The data is to be retyped in full, exactly.
═════ Data extract
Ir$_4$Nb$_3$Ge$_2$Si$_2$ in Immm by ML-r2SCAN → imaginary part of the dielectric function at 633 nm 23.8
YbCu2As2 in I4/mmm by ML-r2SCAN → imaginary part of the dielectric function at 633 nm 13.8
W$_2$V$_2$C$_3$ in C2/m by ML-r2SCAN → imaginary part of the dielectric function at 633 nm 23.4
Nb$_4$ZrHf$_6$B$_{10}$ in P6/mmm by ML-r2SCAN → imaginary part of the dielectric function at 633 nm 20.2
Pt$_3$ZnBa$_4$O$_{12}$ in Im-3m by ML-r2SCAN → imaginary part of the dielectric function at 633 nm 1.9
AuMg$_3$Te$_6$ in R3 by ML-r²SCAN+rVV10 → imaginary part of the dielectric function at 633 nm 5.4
══════════
» Expected output:
Ir$_4$Nb$_3$Ge$_2$Si$_2$ in Immm by ML-r2SCAN → imaginary part of the dielectric function at 633 nm 23.8
YbCu2As2 in I4/mmm by ML-r2SCAN → imaginary part of the dielectric function at 633 nm 13.8
W$_2$V$_2$C$_3$ in C2/m by ML-r2SCAN → imaginary part of the dielectric function at 633 nm 23.4
Nb$_4$ZrHf$_6$B$_{10}$ in P6/mmm by ML-r2SCAN → imaginary part of the dielectric function at 633 nm 20.2
Pt$_3$ZnBa$_4$O$_{12}$ in Im-3m by ML-r2SCAN → imaginary part of the dielectric function at 633 nm 1.9
AuMg$_3$Te$_6$ in R3 by ML-r²SCAN+rVV10 → imaginary part of the dielectric function at 633 nm 5.4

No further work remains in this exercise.